**Problem details**
Please retype the listing below without a single change.

**Stored data**
Calculated properties

crystal; space group; theory; K_0 [GPa]
Au4Ti11N8; R-3m, rhombohedral; DFT (PBEsol); 222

**Result for this task**
Calculated properties

crystal; space group; theory; K_0 [GPa]
Au4Ti11N8; R-3m, rhombohedral; DFT (PBEsol); 222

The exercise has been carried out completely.